◆ Task details: Please repeat, from the entries that follow, the lines from the one containing "rhombohedral Ga5N4P (space" through the one containing "- L12 Pd₃Fe: MVS" exactly, adding nothing.

BEGIN Material for the task

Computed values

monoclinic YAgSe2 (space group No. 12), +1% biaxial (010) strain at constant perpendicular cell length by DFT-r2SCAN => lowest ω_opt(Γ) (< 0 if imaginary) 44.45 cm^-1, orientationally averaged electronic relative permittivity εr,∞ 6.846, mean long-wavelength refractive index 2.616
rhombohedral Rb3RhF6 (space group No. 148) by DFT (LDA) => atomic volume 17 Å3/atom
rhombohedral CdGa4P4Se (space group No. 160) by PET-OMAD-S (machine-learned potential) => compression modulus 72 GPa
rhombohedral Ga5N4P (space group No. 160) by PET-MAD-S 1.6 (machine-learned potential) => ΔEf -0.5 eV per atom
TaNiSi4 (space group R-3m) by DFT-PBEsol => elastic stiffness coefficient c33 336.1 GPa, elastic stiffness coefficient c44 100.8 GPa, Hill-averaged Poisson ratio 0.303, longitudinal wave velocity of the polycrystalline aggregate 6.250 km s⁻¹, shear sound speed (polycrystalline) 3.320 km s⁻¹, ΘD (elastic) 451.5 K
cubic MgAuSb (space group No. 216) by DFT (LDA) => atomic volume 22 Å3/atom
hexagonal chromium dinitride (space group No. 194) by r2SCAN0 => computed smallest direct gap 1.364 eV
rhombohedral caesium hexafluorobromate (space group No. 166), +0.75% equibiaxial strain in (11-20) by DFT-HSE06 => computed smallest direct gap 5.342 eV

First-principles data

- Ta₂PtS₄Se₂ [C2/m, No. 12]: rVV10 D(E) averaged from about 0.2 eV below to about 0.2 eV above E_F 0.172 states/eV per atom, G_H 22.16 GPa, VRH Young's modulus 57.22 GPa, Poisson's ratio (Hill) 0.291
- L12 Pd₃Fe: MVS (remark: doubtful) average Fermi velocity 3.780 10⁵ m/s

END Material for the task
BEGIN Material for the task

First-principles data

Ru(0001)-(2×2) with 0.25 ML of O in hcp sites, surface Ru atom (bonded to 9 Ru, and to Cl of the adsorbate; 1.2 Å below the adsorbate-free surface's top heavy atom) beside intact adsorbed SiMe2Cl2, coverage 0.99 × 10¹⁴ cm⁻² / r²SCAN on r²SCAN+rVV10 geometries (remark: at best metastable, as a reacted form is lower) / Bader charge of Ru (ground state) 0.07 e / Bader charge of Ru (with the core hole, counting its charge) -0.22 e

END Material for the task

◆ Response to the exercise:
rhombohedral Ga5N4P (space group No. 160) by PET-MAD-S 1.6 (machine-learned potential) => ΔEf -0.5 eV per atom
TaNiSi4 (space group R-3m) by DFT-PBEsol => elastic stiffness coefficient c33 336.1 GPa, elastic stiffness coefficient c44 100.8 GPa, Hill-averaged Poisson ratio 0.303, longitudinal wave velocity of the polycrystalline aggregate 6.250 km s⁻¹, shear sound speed (polycrystalline) 3.320 km s⁻¹, ΘD (elastic) 451.5 K
cubic MgAuSb (space group No. 216) by DFT (LDA) => atomic volume 22 Å3/atom
hexagonal chromium dinitride (space group No. 194) by r2SCAN0 => computed smallest direct gap 1.364 eV
rhombohedral caesium hexafluorobromate (space group No. 166), +0.75% equibiaxial strain in (11-20) by DFT-HSE06 => computed smallest direct gap 5.342 eV

First-principles data

- Ta₂PtS₄Se₂ [C2/m, No. 12]: rVV10 D(E) averaged from about 0.2 eV below to about 0.2 eV above E_F 0.172 states/eV per atom, G_H 22.16 GPa, VRH Young's modulus 57.22 GPa, Poisson's ratio (Hill) 0.291
- L12 Pd₃Fe: MVS (remark: doubtful) average Fermi velocity 3.780 10⁵ m/s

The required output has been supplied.